> _YOUR OBJECTIVE_: Return the data below exactly, but only from the line containing "the gas-phase dissociative electron attachment e⁻ + CH3C≡CH" through the line containing "dissociative electron attachment to", with both of those lines included.

[Collected data entries]
▼▼▼

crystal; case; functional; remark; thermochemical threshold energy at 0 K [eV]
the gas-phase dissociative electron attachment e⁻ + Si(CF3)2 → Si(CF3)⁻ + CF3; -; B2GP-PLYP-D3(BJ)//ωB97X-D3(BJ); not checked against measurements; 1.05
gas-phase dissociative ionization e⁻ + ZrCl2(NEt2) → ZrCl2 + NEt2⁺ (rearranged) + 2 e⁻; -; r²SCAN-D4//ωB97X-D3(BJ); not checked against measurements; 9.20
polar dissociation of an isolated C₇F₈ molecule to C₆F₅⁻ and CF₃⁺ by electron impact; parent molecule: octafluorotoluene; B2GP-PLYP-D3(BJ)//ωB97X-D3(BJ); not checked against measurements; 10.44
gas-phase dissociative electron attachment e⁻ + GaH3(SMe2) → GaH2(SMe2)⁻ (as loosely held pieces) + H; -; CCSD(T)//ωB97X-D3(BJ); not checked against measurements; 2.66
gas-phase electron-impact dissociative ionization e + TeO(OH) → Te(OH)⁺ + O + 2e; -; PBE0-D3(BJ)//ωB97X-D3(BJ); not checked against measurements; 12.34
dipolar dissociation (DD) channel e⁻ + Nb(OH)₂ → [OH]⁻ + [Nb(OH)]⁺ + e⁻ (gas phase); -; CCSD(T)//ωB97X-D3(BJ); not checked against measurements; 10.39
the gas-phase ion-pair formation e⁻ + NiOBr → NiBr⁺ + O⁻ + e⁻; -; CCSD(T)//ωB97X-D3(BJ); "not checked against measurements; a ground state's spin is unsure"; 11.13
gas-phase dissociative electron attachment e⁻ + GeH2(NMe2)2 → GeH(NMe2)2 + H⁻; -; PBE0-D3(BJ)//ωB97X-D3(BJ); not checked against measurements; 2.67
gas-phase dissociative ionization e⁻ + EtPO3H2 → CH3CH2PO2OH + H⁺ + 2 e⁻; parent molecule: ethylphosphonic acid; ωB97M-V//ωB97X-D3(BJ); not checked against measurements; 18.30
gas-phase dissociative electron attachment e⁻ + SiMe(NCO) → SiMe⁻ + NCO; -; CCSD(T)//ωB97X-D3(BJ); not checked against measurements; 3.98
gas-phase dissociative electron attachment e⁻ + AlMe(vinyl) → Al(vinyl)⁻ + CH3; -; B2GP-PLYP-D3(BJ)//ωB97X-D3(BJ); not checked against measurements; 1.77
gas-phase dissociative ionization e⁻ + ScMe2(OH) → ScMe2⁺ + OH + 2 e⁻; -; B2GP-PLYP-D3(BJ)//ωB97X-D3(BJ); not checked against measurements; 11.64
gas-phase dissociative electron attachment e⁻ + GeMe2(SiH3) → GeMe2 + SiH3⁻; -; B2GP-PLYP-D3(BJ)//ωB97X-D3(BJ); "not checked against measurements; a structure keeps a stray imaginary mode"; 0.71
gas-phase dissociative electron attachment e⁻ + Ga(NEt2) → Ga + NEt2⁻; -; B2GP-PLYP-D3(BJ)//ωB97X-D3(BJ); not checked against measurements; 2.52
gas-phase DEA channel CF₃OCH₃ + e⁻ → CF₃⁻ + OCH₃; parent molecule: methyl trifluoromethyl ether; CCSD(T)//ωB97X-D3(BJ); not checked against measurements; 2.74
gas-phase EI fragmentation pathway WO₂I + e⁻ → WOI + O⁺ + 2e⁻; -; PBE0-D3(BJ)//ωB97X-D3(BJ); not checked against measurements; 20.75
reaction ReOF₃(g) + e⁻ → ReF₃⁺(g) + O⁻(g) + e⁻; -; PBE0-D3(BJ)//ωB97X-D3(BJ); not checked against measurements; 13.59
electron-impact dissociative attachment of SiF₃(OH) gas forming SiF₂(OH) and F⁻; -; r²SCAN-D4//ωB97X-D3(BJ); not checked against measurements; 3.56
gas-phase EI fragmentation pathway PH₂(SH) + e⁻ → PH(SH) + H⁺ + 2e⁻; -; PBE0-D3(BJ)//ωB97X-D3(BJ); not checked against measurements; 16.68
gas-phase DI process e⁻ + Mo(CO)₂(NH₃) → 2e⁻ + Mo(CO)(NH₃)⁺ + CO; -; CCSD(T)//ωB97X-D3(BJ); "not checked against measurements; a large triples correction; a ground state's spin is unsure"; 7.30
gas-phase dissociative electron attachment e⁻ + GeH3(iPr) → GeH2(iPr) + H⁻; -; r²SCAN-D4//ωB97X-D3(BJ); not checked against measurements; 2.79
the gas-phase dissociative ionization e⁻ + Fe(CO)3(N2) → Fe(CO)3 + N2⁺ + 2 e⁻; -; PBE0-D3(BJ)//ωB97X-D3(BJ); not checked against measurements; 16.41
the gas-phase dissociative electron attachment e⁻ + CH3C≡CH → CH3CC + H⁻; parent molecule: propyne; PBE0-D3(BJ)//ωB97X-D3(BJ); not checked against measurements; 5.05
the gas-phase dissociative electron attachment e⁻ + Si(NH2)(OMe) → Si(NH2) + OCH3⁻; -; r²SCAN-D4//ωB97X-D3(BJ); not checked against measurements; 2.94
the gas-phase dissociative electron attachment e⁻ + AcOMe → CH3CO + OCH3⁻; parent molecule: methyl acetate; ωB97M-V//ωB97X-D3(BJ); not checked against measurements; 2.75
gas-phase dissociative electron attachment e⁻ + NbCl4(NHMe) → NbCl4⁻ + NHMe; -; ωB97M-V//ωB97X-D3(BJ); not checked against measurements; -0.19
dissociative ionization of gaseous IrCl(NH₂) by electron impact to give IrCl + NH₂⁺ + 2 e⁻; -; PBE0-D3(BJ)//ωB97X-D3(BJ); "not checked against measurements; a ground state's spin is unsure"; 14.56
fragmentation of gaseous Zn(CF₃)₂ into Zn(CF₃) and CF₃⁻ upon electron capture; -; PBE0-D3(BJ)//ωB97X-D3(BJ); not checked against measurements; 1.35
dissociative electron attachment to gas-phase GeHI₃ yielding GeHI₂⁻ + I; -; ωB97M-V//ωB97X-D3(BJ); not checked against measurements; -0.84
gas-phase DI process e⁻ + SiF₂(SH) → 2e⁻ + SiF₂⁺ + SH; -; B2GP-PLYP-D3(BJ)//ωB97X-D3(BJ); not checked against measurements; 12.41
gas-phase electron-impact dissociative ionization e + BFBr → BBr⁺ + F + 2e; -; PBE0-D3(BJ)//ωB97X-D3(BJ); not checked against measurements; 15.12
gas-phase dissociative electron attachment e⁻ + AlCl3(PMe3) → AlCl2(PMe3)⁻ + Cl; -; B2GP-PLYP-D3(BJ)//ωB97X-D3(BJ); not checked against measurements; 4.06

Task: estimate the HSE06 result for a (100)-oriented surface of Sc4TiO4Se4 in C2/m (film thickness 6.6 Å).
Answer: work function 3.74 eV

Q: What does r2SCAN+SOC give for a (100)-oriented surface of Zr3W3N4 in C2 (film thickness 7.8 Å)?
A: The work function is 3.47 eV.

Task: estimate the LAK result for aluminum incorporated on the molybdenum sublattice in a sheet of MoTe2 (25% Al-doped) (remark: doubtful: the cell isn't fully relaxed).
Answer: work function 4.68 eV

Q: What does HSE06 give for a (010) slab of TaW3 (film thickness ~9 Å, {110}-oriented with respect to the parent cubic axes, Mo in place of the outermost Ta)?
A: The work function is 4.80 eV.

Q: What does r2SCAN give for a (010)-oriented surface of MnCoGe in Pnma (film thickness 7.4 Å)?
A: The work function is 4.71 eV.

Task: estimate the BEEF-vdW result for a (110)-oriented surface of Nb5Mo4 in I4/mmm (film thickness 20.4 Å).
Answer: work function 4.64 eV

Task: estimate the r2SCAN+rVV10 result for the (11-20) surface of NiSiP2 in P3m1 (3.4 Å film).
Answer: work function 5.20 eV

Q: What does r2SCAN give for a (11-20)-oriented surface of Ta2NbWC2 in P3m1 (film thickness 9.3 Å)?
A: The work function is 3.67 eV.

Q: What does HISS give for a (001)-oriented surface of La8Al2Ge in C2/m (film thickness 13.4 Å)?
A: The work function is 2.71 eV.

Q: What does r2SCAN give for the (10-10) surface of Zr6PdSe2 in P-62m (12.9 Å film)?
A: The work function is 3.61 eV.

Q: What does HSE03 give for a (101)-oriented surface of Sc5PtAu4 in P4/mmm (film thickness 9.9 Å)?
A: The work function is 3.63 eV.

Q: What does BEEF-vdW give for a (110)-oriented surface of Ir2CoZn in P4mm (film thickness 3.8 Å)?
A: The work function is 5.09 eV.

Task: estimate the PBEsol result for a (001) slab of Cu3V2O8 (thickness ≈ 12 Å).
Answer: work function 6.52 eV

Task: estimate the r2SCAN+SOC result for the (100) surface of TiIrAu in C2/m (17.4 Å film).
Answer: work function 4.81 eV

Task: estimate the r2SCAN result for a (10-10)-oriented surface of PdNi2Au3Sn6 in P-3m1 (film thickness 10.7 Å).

▲▲▲

> _RESULT FOR THIS EXERCISE_:
the gas-phase dissociative electron attachment e⁻ + CH3C≡CH → CH3CC + H⁻; parent molecule: propyne; PBE0-D3(BJ)//ωB97X-D3(BJ); not checked against measurements; 5.05
the gas-phase dissociative electron attachment e⁻ + Si(NH2)(OMe) → Si(NH2) + OCH3⁻; -; r²SCAN-D4//ωB97X-D3(BJ); not checked against measurements; 2.94
the gas-phase dissociative electron attachment e⁻ + AcOMe → CH3CO + OCH3⁻; parent molecule: methyl acetate; ωB97M-V//ωB97X-D3(BJ); not checked against measurements; 2.75
gas-phase dissociative electron attachment e⁻ + NbCl4(NHMe) → NbCl4⁻ + NHMe; -; ωB97M-V//ωB97X-D3(BJ); not checked against measurements; -0.19
dissociative ionization of gaseous IrCl(NH₂) by electron impact to give IrCl + NH₂⁺ + 2 e⁻; -; PBE0-D3(BJ)//ωB97X-D3(BJ); "not checked against measurements; a ground state's spin is unsure"; 14.56
fragmentation of gaseous Zn(CF₃)₂ into Zn(CF₃) and CF₃⁻ upon electron capture; -; PBE0-D3(BJ)//ωB97X-D3(BJ); not checked against measurements; 1.35
dissociative electron attachment to gas-phase GeHI₃ yielding GeHI₂⁻ + I; -; ωB97M-V//ωB97X-D3(BJ); not checked against measurements; -0.84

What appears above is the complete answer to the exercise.